- What to work on:
Every line of the data below must be given again exactly.

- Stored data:
........

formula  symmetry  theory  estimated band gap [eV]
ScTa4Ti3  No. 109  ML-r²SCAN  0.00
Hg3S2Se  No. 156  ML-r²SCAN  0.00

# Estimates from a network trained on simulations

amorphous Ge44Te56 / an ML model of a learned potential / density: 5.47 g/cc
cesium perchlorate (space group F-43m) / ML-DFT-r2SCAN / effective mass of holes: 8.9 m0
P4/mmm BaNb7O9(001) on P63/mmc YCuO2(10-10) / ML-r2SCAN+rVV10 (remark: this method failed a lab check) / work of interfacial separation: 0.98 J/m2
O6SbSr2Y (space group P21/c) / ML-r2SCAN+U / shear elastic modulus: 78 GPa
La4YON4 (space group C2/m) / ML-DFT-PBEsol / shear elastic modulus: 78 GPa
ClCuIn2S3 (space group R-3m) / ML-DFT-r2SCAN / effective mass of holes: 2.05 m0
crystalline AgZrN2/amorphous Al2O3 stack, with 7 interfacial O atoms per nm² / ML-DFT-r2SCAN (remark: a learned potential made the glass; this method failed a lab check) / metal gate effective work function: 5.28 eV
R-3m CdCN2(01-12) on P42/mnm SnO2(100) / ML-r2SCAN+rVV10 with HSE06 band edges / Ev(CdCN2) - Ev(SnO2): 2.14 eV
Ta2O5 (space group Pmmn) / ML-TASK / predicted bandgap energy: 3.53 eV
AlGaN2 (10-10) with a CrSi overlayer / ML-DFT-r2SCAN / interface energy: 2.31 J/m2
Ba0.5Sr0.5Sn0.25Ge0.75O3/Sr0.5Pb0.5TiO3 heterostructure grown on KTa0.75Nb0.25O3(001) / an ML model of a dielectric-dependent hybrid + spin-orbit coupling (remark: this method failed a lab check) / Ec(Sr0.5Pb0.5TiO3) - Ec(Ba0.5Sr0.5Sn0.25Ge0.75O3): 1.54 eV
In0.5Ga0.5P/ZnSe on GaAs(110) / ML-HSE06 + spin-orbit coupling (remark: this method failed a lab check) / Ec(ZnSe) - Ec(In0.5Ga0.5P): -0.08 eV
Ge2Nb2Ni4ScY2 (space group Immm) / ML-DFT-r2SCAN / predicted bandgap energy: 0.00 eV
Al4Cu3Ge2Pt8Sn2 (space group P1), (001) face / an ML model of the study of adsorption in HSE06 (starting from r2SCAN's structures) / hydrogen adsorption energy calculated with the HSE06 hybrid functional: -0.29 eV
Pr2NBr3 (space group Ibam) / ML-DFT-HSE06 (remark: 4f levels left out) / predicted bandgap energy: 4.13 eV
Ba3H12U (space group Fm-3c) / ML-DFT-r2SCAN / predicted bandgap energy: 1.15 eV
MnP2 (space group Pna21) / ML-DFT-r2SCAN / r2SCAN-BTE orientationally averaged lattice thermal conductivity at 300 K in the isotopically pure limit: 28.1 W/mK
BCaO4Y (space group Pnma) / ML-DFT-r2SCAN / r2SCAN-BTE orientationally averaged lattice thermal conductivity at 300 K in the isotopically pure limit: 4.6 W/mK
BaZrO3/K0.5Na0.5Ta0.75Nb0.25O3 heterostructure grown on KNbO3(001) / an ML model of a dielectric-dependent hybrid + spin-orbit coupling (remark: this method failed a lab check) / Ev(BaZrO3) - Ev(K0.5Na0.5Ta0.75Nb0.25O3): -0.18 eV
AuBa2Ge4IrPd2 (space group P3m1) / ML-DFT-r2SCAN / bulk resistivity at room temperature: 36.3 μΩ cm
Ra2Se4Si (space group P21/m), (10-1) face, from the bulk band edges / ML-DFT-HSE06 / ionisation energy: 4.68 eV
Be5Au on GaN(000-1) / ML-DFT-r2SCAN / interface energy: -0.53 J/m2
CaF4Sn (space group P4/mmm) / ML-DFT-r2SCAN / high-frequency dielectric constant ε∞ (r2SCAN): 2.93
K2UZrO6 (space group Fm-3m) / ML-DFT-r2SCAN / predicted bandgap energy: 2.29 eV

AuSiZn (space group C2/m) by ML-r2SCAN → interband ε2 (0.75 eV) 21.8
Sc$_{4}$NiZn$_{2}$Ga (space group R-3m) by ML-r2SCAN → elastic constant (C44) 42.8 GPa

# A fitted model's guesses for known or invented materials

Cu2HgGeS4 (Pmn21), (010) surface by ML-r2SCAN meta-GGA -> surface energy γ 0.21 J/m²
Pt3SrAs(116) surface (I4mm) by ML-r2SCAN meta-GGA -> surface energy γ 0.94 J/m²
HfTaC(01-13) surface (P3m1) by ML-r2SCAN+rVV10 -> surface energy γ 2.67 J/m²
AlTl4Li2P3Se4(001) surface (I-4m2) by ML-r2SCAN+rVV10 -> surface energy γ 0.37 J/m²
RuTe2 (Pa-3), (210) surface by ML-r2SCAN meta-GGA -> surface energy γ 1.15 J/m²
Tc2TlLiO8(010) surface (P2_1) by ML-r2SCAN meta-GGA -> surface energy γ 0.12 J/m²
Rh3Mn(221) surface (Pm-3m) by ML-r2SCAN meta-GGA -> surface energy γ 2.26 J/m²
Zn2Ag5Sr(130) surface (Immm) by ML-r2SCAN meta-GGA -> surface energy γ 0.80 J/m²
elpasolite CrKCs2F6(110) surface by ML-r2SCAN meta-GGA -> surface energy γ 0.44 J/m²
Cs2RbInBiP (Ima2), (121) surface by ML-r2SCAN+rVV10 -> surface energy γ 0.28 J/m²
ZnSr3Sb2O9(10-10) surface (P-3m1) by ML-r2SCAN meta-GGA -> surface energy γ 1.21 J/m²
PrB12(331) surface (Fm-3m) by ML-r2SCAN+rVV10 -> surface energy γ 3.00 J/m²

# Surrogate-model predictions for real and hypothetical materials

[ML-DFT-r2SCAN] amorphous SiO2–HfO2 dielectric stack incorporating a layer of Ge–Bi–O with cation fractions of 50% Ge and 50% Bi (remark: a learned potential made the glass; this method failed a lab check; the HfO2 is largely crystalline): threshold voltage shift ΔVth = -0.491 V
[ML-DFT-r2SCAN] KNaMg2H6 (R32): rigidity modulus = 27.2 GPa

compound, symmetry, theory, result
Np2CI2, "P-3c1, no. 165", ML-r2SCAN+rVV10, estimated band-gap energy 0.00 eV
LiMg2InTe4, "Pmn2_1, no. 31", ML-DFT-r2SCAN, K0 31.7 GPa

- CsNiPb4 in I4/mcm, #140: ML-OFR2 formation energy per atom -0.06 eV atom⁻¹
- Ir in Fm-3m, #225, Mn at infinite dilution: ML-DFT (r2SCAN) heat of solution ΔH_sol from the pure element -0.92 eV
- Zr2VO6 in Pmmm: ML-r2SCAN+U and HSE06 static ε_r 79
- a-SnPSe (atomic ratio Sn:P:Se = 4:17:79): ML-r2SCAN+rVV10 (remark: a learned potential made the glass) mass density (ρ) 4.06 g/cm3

........

- Answer to the problem:
formula  symmetry  theory  estimated band gap [eV]
ScTa4Ti3  No. 109  ML-r²SCAN  0.00
Hg3S2Se  No. 156  ML-r²SCAN  0.00

# Estimates from a network trained on simulations

amorphous Ge44Te56 / an ML model of a learned potential / density: 5.47 g/cc
cesium perchlorate (space group F-43m) / ML-DFT-r2SCAN / effective mass of holes: 8.9 m0
P4/mmm BaNb7O9(001) on P63/mmc YCuO2(10-10) / ML-r2SCAN+rVV10 (remark: this method failed a lab check) / work of interfacial separation: 0.98 J/m2
O6SbSr2Y (space group P21/c) / ML-r2SCAN+U / shear elastic modulus: 78 GPa
La4YON4 (space group C2/m) / ML-DFT-PBEsol / shear elastic modulus: 78 GPa
ClCuIn2S3 (space group R-3m) / ML-DFT-r2SCAN / effective mass of holes: 2.05 m0
crystalline AgZrN2/amorphous Al2O3 stack, with 7 interfacial O atoms per nm² / ML-DFT-r2SCAN (remark: a learned potential made the glass; this method failed a lab check) / metal gate effective work function: 5.28 eV
R-3m CdCN2(01-12) on P42/mnm SnO2(100) / ML-r2SCAN+rVV10 with HSE06 band edges / Ev(CdCN2) - Ev(SnO2): 2.14 eV
Ta2O5 (space group Pmmn) / ML-TASK / predicted bandgap energy: 3.53 eV
AlGaN2 (10-10) with a CrSi overlayer / ML-DFT-r2SCAN / interface energy: 2.31 J/m2
Ba0.5Sr0.5Sn0.25Ge0.75O3/Sr0.5Pb0.5TiO3 heterostructure grown on KTa0.75Nb0.25O3(001) / an ML model of a dielectric-dependent hybrid + spin-orbit coupling (remark: this method failed a lab check) / Ec(Sr0.5Pb0.5TiO3) - Ec(Ba0.5Sr0.5Sn0.25Ge0.75O3): 1.54 eV
In0.5Ga0.5P/ZnSe on GaAs(110) / ML-HSE06 + spin-orbit coupling (remark: this method failed a lab check) / Ec(ZnSe) - Ec(In0.5Ga0.5P): -0.08 eV
Ge2Nb2Ni4ScY2 (space group Immm) / ML-DFT-r2SCAN / predicted bandgap energy: 0.00 eV
Al4Cu3Ge2Pt8Sn2 (space group P1), (001) face / an ML model of the study of adsorption in HSE06 (starting from r2SCAN's structures) / hydrogen adsorption energy calculated with the HSE06 hybrid functional: -0.29 eV
Pr2NBr3 (space group Ibam) / ML-DFT-HSE06 (remark: 4f levels left out) / predicted bandgap energy: 4.13 eV
Ba3H12U (space group Fm-3c) / ML-DFT-r2SCAN / predicted bandgap energy: 1.15 eV
MnP2 (space group Pna21) / ML-DFT-r2SCAN / r2SCAN-BTE orientationally averaged lattice thermal conductivity at 300 K in the isotopically pure limit: 28.1 W/mK
BCaO4Y (space group Pnma) / ML-DFT-r2SCAN / r2SCAN-BTE orientationally averaged lattice thermal conductivity at 300 K in the isotopically pure limit: 4.6 W/mK
BaZrO3/K0.5Na0.5Ta0.75Nb0.25O3 heterostructure grown on KNbO3(001) / an ML model of a dielectric-dependent hybrid + spin-orbit coupling (remark: this method failed a lab check) / Ev(BaZrO3) - Ev(K0.5Na0.5Ta0.75Nb0.25O3): -0.18 eV
AuBa2Ge4IrPd2 (space group P3m1) / ML-DFT-r2SCAN / bulk resistivity at room temperature: 36.3 μΩ cm
Ra2Se4Si (space group P21/m), (10-1) face, from the bulk band edges / ML-DFT-HSE06 / ionisation energy: 4.68 eV
Be5Au on GaN(000-1) / ML-DFT-r2SCAN / interface energy: -0.53 J/m2
CaF4Sn (space group P4/mmm) / ML-DFT-r2SCAN / high-frequency dielectric constant ε∞ (r2SCAN): 2.93
K2UZrO6 (space group Fm-3m) / ML-DFT-r2SCAN / predicted bandgap energy: 2.29 eV

AuSiZn (space group C2/m) by ML-r2SCAN → interband ε2 (0.75 eV) 21.8
Sc$_{4}$NiZn$_{2}$Ga (space group R-3m) by ML-r2SCAN → elastic constant (C44) 42.8 GPa

# A fitted model's guesses for known or invented materials

Cu2HgGeS4 (Pmn21), (010) surface by ML-r2SCAN meta-GGA -> surface energy γ 0.21 J/m²
Pt3SrAs(116) surface (I4mm) by ML-r2SCAN meta-GGA -> surface energy γ 0.94 J/m²
HfTaC(01-13) surface (P3m1) by ML-r2SCAN+rVV10 -> surface energy γ 2.67 J/m²
AlTl4Li2P3Se4(001) surface (I-4m2) by ML-r2SCAN+rVV10 -> surface energy γ 0.37 J/m²
RuTe2 (Pa-3), (210) surface by ML-r2SCAN meta-GGA -> surface energy γ 1.15 J/m²
Tc2TlLiO8(010) surface (P2_1) by ML-r2SCAN meta-GGA -> surface energy γ 0.12 J/m²
Rh3Mn(221) surface (Pm-3m) by ML-r2SCAN meta-GGA -> surface energy γ 2.26 J/m²
Zn2Ag5Sr(130) surface (Immm) by ML-r2SCAN meta-GGA -> surface energy γ 0.80 J/m²
elpasolite CrKCs2F6(110) surface by ML-r2SCAN meta-GGA -> surface energy γ 0.44 J/m²
Cs2RbInBiP (Ima2), (121) surface by ML-r2SCAN+rVV10 -> surface energy γ 0.28 J/m²
ZnSr3Sb2O9(10-10) surface (P-3m1) by ML-r2SCAN meta-GGA -> surface energy γ 1.21 J/m²
PrB12(331) surface (Fm-3m) by ML-r2SCAN+rVV10 -> surface energy γ 3.00 J/m²

# Surrogate-model predictions for real and hypothetical materials

[ML-DFT-r2SCAN] amorphous SiO2–HfO2 dielectric stack incorporating a layer of Ge–Bi–O with cation fractions of 50% Ge and 50% Bi (remark: a learned potential made the glass; this method failed a lab check; the HfO2 is largely crystalline): threshold voltage shift ΔVth = -0.491 V
[ML-DFT-r2SCAN] KNaMg2H6 (R32): rigidity modulus = 27.2 GPa

compound, symmetry, theory, result
Np2CI2, "P-3c1, no. 165", ML-r2SCAN+rVV10, estimated band-gap energy 0.00 eV
LiMg2InTe4, "Pmn2_1, no. 31", ML-DFT-r2SCAN, K0 31.7 GPa

- CsNiPb4 in I4/mcm, #140: ML-OFR2 formation energy per atom -0.06 eV atom⁻¹
- Ir in Fm-3m, #225, Mn at infinite dilution: ML-DFT (r2SCAN) heat of solution ΔH_sol from the pure element -0.92 eV
- Zr2VO6 in Pmmm: ML-r2SCAN+U and HSE06 static ε_r 79
- a-SnPSe (atomic ratio Sn:P:Se = 4:17:79): ML-r2SCAN+rVV10 (remark: a learned potential made the glass) mass density (ρ) 4.06 g/cm3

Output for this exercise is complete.